▶ TASK INSTRUCTIONS: Reproduce the data exactly, leaving nothing out.

▶ DATASET EXTRACT:
- Opening Delimiter -
| Compound | Space group | Method | Remark | Result |
|---|---|---|---|---|
| monoclinic MnTeS | #10 | r²SCAN+rVV10 | - | shortest Mn–S distance 2.35 Å; shortest Mn–Te distance 2.71 Å |
| monoclinic FeSn2F6 | #14 | r²SCAN+U | - | electron effective mass along [010] 1.0 m₀; electron m* at 4° relative to the a axis 1.1 m₀; me* at 4° from the ab-plane normal 2.4 m₀ |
- Closing Delimiter -
▶ TASK ANSWER:
| Compound | Space group | Method | Remark | Result |
|---|---|---|---|---|
| monoclinic MnTeS | #10 | r²SCAN+rVV10 | - | shortest Mn–S distance 2.35 Å; shortest Mn–Te distance 2.71 Å |
| monoclinic FeSn2F6 | #14 | r²SCAN+U | - | electron effective mass along [010] 1.0 m₀; electron m* at 4° relative to the a axis 1.1 m₀; me* at 4° from the ab-plane normal 2.4 m₀ |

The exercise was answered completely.